→ **Task instructions**
Reproduce the records exactly through the line with "Cu 11.071 6.829 -6.443".

→ **Supplied material**
Ge 0.012 2.522 -8.173
Ge 3.829 2.586 -8.195
Cu 0.05 5.085 -8.144
Cu -3.669 0.853 -6.461
Cu -1.84 2.636 -6.477
Cu 1.9 2.629 -6.513
Ge 5.502 5.029 -6.504
Ge 9.214 5.022 -6.455
Cu 3.704 6.823 -6.475
Cu 7.364 6.797 -6.463
Cu 9.212 8.577 -6.461
Cu 16.625 8.569 -6.467
Ge 12.901 11.016 -6.476
Ge 16.59 11.005 -6.483
Ge 20.281 10.969 -6.476
Cu 22.133 12.716 -6.464
Cu 14.752 12.752 -6.457
Cu 0.028 0.84 -6.412
Cu -7.342 0.866 -6.426
Cu -5.466 2.65 -6.408
Ge 1.87 5.053 -6.41
Cu 11.071 6.829 -6.443
Cu 12.94 8.598 -6.436
Cu 18.448 12.728 -6.444
Cu -5.509 0.849 -4.623
Cu -9.199 0.897 -4.623
Cu -1.81 0.863 -4.623
Ge -3.623 2.595 -4.623
Ge 0.071 2.649 -4.623
Ge 3.687 2.621 -4.623
Cu 7.339 4.994 -4.623
Cu -0.019 5.077 -4.623
Cu 3.722 5.054 -4.623
Cu 5.541 6.817 -4.623
Cu 9.201 6.792 -4.623
Cu 12.938 6.809 -4.623
Ge 7.381 8.573 -4.623
Ge 11.063 8.575 -4.623
Ge 14.794 8.561 -4.623
Cu 18.429 10.932 -4.623
Cu 22.139 10.947 -4.623
Cu 14.744 10.967 -4.623
Cu 16.6 12.721 -4.623
Cu 20.285 12.7 -4.623
Cu 23.987 12.706 -4.623
Cu 0.028 0.84 -2.835
Cu -7.342 0.866 -2.82
Cu -3.669 0.853 -2.786
Cu -5.466 2.65 -2.839
Cu -1.84 2.636 -2.77
Ge 9.214 5.022 -2.792
Ge 1.87 5.053 -2.837
Cu 3.704 6.823 -2.772
Cu 7.364 6.797 -2.784
Cu 11.071 6.829 -2.804
Cu 9.212 8.577 -2.786
Cu 12.94 8.598 -2.811
Cu 16.625 8.569 -2.779
Ge 12.901 11.016 -2.77
Ge 16.59 11.005 -2.763
Ge 20.281 10.969 -2.771
Cu 18.448 12.728 -2.803
Cu 22.133 12.716 -2.783
Cu 14.752 12.752 -2.789
Cu 1.9 2.629 -2.734
Ge 5.502 5.029 -2.743
Ge 0.012 2.522 -1.074
Ge 3.829 2.586 -1.052
Cu 0.05 5.085 -1.103
Cu -1.858 0.843 -0.952
Cu -9.165 0.877 -0.959
Cu -5.506 0.851 -0.953
Cu 7.368 5.033 -0.963
Cu 12.935 6.863 -0.988
Ge -3.714 2.625 -0.92
Cu 3.643 5.03 -0.898
Cu 5.529 6.825 -0.934
Cu 9.221 6.805 -0.944
Ge 7.388 8.611 -0.943
Ge 11.07 8.577 -0.942
Ge 14.783 8.612 -0.938
Cu 14.763 11.022 -0.925
Cu 18.423 10.998 -0.92
Cu 22.118 10.951 -0.935
Cu 20.29 12.729 -0.943
Cu 23.97 12.7 -0.928
Cu 16.604 12.792 -0.929

One interstitial B atom (BCu90Ge36), relaxed in r2SCAN with the lattice free:
127
Lattice="0 0 -11.0016 -11.0494 0 0 27.6234 13.7423 0" pbc="T T T"
Ge 12.889 11.135 -10.155
Cu -7.365 0.888 -10.092
Cu -3.685 0.905 -10.103
Cu -0.005 0.888 -10.092
Cu -5.529 2.671 -10.085
Cu -1.842 2.671 -10.085
Cu 1.839 2.654 -10.091
Ge 1.839 5.067 -10.098
Ge 5.526 5.086 -10.103
Ge 9.202 5.086 -10.103
Cu 3.68 6.857 -10.084
Cu 7.364 6.888 -10.084
Cu 11.049 6.857 -10.084
Cu 12.889 8.637 -10.079
Cu 9.228 8.674 -10.086
Cu 16.55 8.674 -10.086
Ge 16.586 11.107 -10.085
Ge 20.241 11.107 -10.085
Cu 18.414 12.867 -10.093
Cu 22.098 12.871 -10.094
Cu 25.779 12.871 -10.094
Cu -9.21 0.878 -8.254
Cu -5.531 0.886 -8.254
Cu -1.84 0.886 -8.254
Ge -3.685 2.637 -8.254
Ge 0.007 2.637 -8.254
Ge 3.672 2.637 -8.254
Cu -0.029 5.064 -8.254
Cu 3.708 5.064 -8.254
Cu 7.364 5.054 -8.254
Cu 5.563 6.843 -8.254
Cu 9.166 6.843 -8.254
Cu 12.889 6.798 -8.254
Ge 10.99 8.616 -8.254
Ge 14.787 8.616 -8.254
Ge 7.364 8.669 -8.254
B 12.889 9.9 -8.254
Cu 14.745 11.098 -8.254
Cu 18.414 11.081 -8.254
Cu 22.082 11.098 -8.254
Cu 16.572 12.857 -8.254
Cu 20.255 12.857 -8.254
Cu 23.938 12.892 -8.254
Cu -7.365 0.888 -6.415
Cu -3.685 0.905 -6.404
Cu -0.005 0.888 -6.415
Cu -5.529 2.671 -6.422
Cu -1.842 2.671 -6.422
Cu 1.839 2.654 -6.416
Ge 1.839 5.067 -6.41
Ge 5.526 5.086 -6.404
Ge 9.202 5.086 -6.404
Cu 3.68 6.857 -6.423
Cu 7.364 6.888 -6.423
Cu 11.049 6.857 -6.423
Cu 12.889 8.637 -6.429
Cu 9.228 8.674 -6.422
Cu 16.55 8.674 -6.422
Ge 12.889 11.135 -6.352
Ge 16.586 11.107 -6.423
Ge 20.241 11.107 -6.423
Cu 18.414 12.867 -6.414
Cu 22.098 12.871 -6.413
Cu 25.779 12.871 -6.413
Cu -9.21 0.883 -4.58
Cu -5.526 0.892 -4.579
Cu -1.844 0.892 -4.579
Ge 0.001 2.649 -4.588
Ge 3.678 2.649 -4.588
Ge -3.685 2.677 -4.578
Cu -0.005 5.085 -4.578
Cu 3.684 5.085 -4.578
Cu 7.364 5.112 -4.591
Cu 5.517 6.89 -4.588
Cu 9.211 6.89 -4.588
Cu 12.889 6.877 -4.59
Ge 7.364 8.662 -4.598
Ge 11.055 8.653 -4.58
Ge 14.723 8.653 -4.58
Cu 14.737 11.065 -4.604
Cu 18.414 11.077 -4.582
Cu 22.09 11.065 -4.604
Cu 16.569 12.855 -4.582
Cu 20.258 12.855 -4.582
Cu 23.938 12.881 -4.551
Cu -7.37 0.889 -2.753
Cu -3.685 0.922 -2.753
Cu -0.001 0.889 -2.753
Cu -5.543 2.679 -2.753
Cu -1.828 2.679 -2.753
Cu 1.839 2.675 -2.753
Ge 1.839 5.089 -2.753
Ge 5.541 5.094 -2.753
Ge 9.188 5.094 -2.753
Cu 3.682 6.867 -2.753
Cu 7.364 6.889 -2.753
Cu 11.046 6.867 -2.753
Cu 9.204 8.671 -2.753
Cu 12.889 8.657 -2.753
Cu 16.574 8.671 -2.753
Ge 12.889 11.088 -2.753
Ge 16.561 11.104 -2.753
Ge 20.266 11.104 -2.753
Cu 18.414 12.858 -2.753
Cu 22.102 12.854 -2.753
Cu 25.774 12.854 -2.753
Cu 23.938 12.881 -0.955
Cu -9.21 0.883 -0.925
Cu -5.526 0.892 -0.927
Cu -1.844 0.892 -0.927
Ge 0.001 2.649 -0.917
Ge 3.678 2.649 -0.917
Ge -3.685 2.677 -0.928
Cu -0.005 5.085 -0.927
Cu 3.684 5.085 -0.927
Cu 7.364 5.112 -0.914
Cu 5.517 6.89 -0.917
Cu 9.211 6.89 -0.917
Cu 12.889 6.877 -0.915
Ge 7.364 8.662 -0.908
Ge 11.055 8.653 -0.925
Ge 14.723 8.653 -0.925
Cu 14.737 11.065 -0.902
Cu 18.414 11.077 -0.923
Cu 22.09 11.065 -0.902
Cu 16.569 12.855 -0.924
Cu 20.258 12.855 -0.924

One interstitial F atom (Cu90FGe36), relaxed in r2SCAN with the lattice free:
127
Lattice="0 -0.0198 -11.0736 -11.0814 0 0 27.7036 13.6941 0.0257" pbc="T T T"
Cu -7.387 0.852 -10.301
Cu -3.653 0.864 -10.226
Cu -0.039 0.864 -10.226
Cu -5.496 2.613 -10.227
Cu 1.804 2.613 -10.227
Cu -1.846 2.663 -10.23
Ge 1.771 5.065 -10.223
Ge 5.618 5.065 -10.223
Cu 7.415 6.878 -10.168
Cu 11.055 6.878 -10.168
Cu 9.235 8.67 -10.155
Ge 12.919 11.048 -10.186
Ge 16.633 11.048 -10.186
Cu 18.454 12.822 -10.194
Cu 22.18 12.822 -10.194
Cu 25.857 12.781 -10.181
Ge 9.235 5.076 -10.135
Cu 3.695 6.802 -10.138
Cu 12.948 8.613 -10.131
Cu 16.605 8.613 -10.131
Ge 20.317 11.095 -10.149
F 3.695 4.264 -8.612
Cu -9.319 0.838 -8.383
Cu -5.454 0.838 -8.383
Cu -1.846 0.87 -8.369
Ge 3.695 2.34 -8.427
Ge -3.647 2.645 -8.382
Ge -0.045 2.645 -8.382
Cu 0.021 5.085 -8.347
Cu 7.368 5.085 -8.347
Cu 5.548 6.816 -8.318
Cu 12.923 6.816 -8.318
Cu 9.235 6.875 -8.319
Ge 14.776 8.512 -8.29
Ge 7.383 8.665 -8.314
Ge 11.088 8.665 -8.314
Cu 14.776 10.937 -8.334
Cu 18.478 11.081 -8.325
Cu 22.155 11.081 -8.325
Cu 16.578 12.773 -8.336
Cu 24.055 12.773 -8.336
Cu 20.317 12.857 -8.332
Cu -5.439 2.593 -6.553
Cu 1.747 2.593 -6.553
Cu -3.652 0.867 -6.513
Cu -0.04 0.867 -6.513
Cu -1.846 2.658 -6.513
Cu 3.695 4.051 -6.502
Ge 9.235 5.071 -6.493
Cu 7.44 6.911 -6.466
Cu 11.03 6.911 -6.466
Cu 12.972 8.59 -6.472
Cu 16.58 8.59 -6.472
Cu 9.235 8.688 -6.476
Ge 12.908 11.045 -6.483
Ge 16.645 11.045 -6.483
Ge 20.317 11.103 -6.499
Cu 25.857 12.783 -6.493
Cu 18.462 12.852 -6.484
Cu 22.172 12.852 -6.484
Cu -7.387 0.896 -6.445
Ge 1.611 5.124 -6.412
Ge 5.778 5.124 -6.412
Cu 3.695 6.705 -6.44
Cu -1.846 0.889 -4.665
Ge -3.69 2.649 -4.684
Ge -0.003 2.649 -4.684
Cu -9.252 0.885 -4.647
Cu -5.521 0.885 -4.647
Cu -0.024 5.092 -4.562
Cu 7.413 5.092 -4.562
Cu 5.56 6.879 -4.585
Cu 9.235 6.897 -4.632
Cu 12.911 6.879 -4.585
Ge 14.776 8.602 -4.621
Ge 7.388 8.673 -4.622
Ge 11.082 8.673 -4.622
Cu 14.776 11.02 -4.647
Cu 18.475 11.079 -4.65
Cu 22.159 11.079 -4.65
Cu 16.608 12.81 -4.644
Cu 20.317 12.83 -4.62
Cu 24.026 12.81 -4.644
Ge 3.695 2.612 -4.548
Cu 3.695 5.131 -4.383
Cu -7.387 0.88 -2.782
Cu -3.673 0.904 -2.827
Cu -0.019 0.904 -2.827
Cu -5.519 2.675 -2.825
Cu -1.846 2.708 -2.832
Cu 1.827 2.675 -2.825
Ge 9.235 5.129 -2.79
Cu 7.397 6.897 -2.771
Cu 11.074 6.897 -2.771
Cu 9.235 8.66 -2.777
Cu 12.925 8.663 -2.767
Cu 16.627 8.663 -2.767
Ge 12.934 11.081 -2.799
Ge 16.618 11.081 -2.799
Ge 20.317 11.08 -2.805
Cu 18.456 12.83 -2.794
Cu 22.178 12.83 -2.794
Cu 25.857 12.829 -2.806
Ge 1.837 5.092 -2.702
Ge 5.552 5.092 -2.702
Cu 3.695 6.905 -2.709
Cu -9.255 0.89 -1
Cu -5.519 0.89 -1
Cu -1.846 0.896 -0.992
Ge -3.698 2.661 -0.984
Ge 0.005 2.661 -0.984
Ge 3.695 2.673 -0.98
Cu -0.063 5.106 -0.95
Cu 7.452 5.106 -0.95
Cu 14.776 11.054 -0.965
Cu 16.612 12.818 -0.959
Cu 20.317 12.807 -0.968
Cu 24.022 12.818 -0.959
Cu 3.695 5.101 -0.856
Cu 5.56 6.895 -0.922
Cu 9.235 6.918 -0.93
Cu 12.91 6.895 -0.922
Ge 7.385 8.669 -0.922
Ge 11.086 8.669 -0.922
Ge 14.776 8.652 -0.902
Cu 18.473 11.067 -0.947
Cu 22.16 11.067 -0.947

One interstitial Zn atom (Cu90Ge36Zn), relaxed in r2SCAN with the lattice free:
127
Lattice="0 0 -11.0524 -11.1039 0.0103 0 27.7466 13.68 0" pbc="T T T"
Cu 16.618 8.586 -10.352
Ge 16.678 11.117 -10.318
Cu 3.662 6.837 -10.169
Cu 7.39 6.851 -10.156
Cu 9.243 8.633 -10.174
Cu 12.927 8.623 -10.153
Ge 12.839 11.072 -10.23
Ge 20.357 11.072 -10.151
Cu 18.505 12.841 -10.164
Cu 22.173 12.835 -10.157
Cu 25.861 12.819 -10.172
Cu -7.404 0.925 -10.141
Cu -3.723 0.911 -10.144
Cu -0.018 0.868 -10.139
Cu -1.855 2.65 -10.131
Cu 1.828 2.642 -10.132
Cu -5.56 2.701 -10.146
Ge 1.822 5.055 -10.147
Ge 5.527 5.108 -10.136
Ge 9.221 5.057 -10.145
Cu 11.077 6.835 -10.145
Cu -9.266 0.872 -8.301
Cu -5.566 0.932 -8.301
Cu -1.868 0.856 -8.301
Ge -0.015 2.613 -8.301
Ge -3.699 2.666 -8.301
Ge 3.677 2.667 -8.301
Cu -0.036 5.036 -8.301
Cu 3.707 5.111 -8.301
Cu 7.346 5.104 -8.301
Cu 9.267 6.818 -8.301
Cu 12.877 6.797 -8.301
Cu 5.541 6.97 -8.301
Ge 14.637 8.52 -8.301
Ge 7.558 8.604 -8.301
Ge 11.072 8.63 -8.301
Cu 16.62 9.827 -8.301
Cu 22.185 11.036 -8.301
Zn 14.597 11.122 -8.301
Cu 18.645 11.111 -8.301
Cu 16.636 12.745 -8.301
Cu 20.375 12.85 -8.301
Cu 23.974 12.835 -8.301
Cu -7.404 0.925 -6.46
Cu -3.723 0.911 -6.457
Cu -0.018 0.868 -6.463
Cu -1.855 2.65 -6.47
Cu 1.828 2.642 -6.47
Cu -5.56 2.701 -6.456
Ge 1.822 5.055 -6.455
Ge 5.527 5.108 -6.466
Ge 9.221 5.057 -6.456
Cu 11.077 6.835 -6.457
Ge 20.357 11.072 -6.45
Cu 3.662 6.837 -6.433
Cu 7.39 6.851 -6.446
Cu 9.243 8.633 -6.427
Cu 12.927 8.623 -6.448
Ge 12.839 11.072 -6.371
Cu 18.505 12.841 -6.437
Cu 22.173 12.835 -6.445
Cu 25.861 12.819 -6.429
Ge 16.678 11.117 -6.283
Cu 16.618 8.586 -6.249
Cu -9.263 0.912 -4.607
Cu -5.565 0.915 -4.615
Cu -1.872 0.903 -4.607
Ge -0.013 2.638 -4.627
Ge 3.687 2.646 -4.622
Ge -3.712 2.652 -4.624
Cu -0.031 5.07 -4.616
Cu 3.662 5.068 -4.607
Cu 7.389 5.068 -4.613
Cu 5.529 6.817 -4.578
Cu 9.241 6.849 -4.608
Cu 12.913 6.843 -4.613
Ge 7.405 8.629 -4.589
Ge 11.087 8.628 -4.624
Ge 14.745 8.623 -4.574
Cu 14.759 11.046 -4.619
Cu 18.522 11.045 -4.594
Cu 22.15 11.039 -4.577
Cu 16.628 12.848 -4.567
Cu 20.339 12.839 -4.609
Cu 24.017 12.826 -4.595
Cu -7.416 0.922 -2.775
Cu -3.714 0.919 -2.775
Cu -0.017 0.921 -2.775
Cu -5.563 2.679 -2.775
Cu -1.864 2.685 -2.775
Cu 1.839 2.679 -2.775
Ge 1.811 5.082 -2.775
Ge 5.527 5.07 -2.775
Ge 9.233 5.076 -2.775
Cu 3.66 6.847 -2.775
Cu 7.395 6.846 -2.775
Cu 11.074 6.844 -2.775
Cu 9.245 8.649 -2.775
Cu 12.906 8.631 -2.775
Cu 16.638 8.615 -2.775
Ge 12.941 11.07 -2.775
Ge 16.615 11.052 -2.775
Ge 20.322 11.085 -2.775
Cu 18.481 12.832 -2.775
Cu 22.181 12.841 -2.775
Cu 25.875 12.816 -2.775
Cu 5.529 6.817 -0.971
Ge 7.405 8.629 -0.96
Ge 14.745 8.623 -0.976
Cu 18.522 11.045 -0.955
Cu 22.15 11.039 -0.972
Cu 16.628 12.848 -0.982
Cu 24.017 12.826 -0.954
Cu -9.263 0.912 -0.942
Cu -5.565 0.915 -0.934
Cu -1.872 0.903 -0.942
Ge -0.013 2.638 -0.922
Ge 3.687 2.646 -0.927
Ge -3.712 2.652 -0.926
Cu -0.031 5.07 -0.933
Cu 3.662 5.068 -0.942
Cu 7.389 5.068 -0.936
Cu 9.241 6.849 -0.941
Cu 12.913 6.843 -0.936
Ge 11.087 8.628 -0.925
Cu 14.759 11.046 -0.93
Cu 20.339 12.839 -0.94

→ **Written reply**
Ge 0.012 2.522 -8.173
Ge 3.829 2.586 -8.195
Cu 0.05 5.085 -8.144
Cu -3.669 0.853 -6.461
Cu -1.84 2.636 -6.477
Cu 1.9 2.629 -6.513
Ge 5.502 5.029 -6.504
Ge 9.214 5.022 -6.455
Cu 3.704 6.823 -6.475
Cu 7.364 6.797 -6.463
Cu 9.212 8.577 -6.461
Cu 16.625 8.569 -6.467
Ge 12.901 11.016 -6.476
Ge 16.59 11.005 -6.483
Ge 20.281 10.969 -6.476
Cu 22.133 12.716 -6.464
Cu 14.752 12.752 -6.457
Cu 0.028 0.84 -6.412
Cu -7.342 0.866 -6.426
Cu -5.466 2.65 -6.408
Ge 1.87 5.053 -6.41
Cu 11.071 6.829 -6.443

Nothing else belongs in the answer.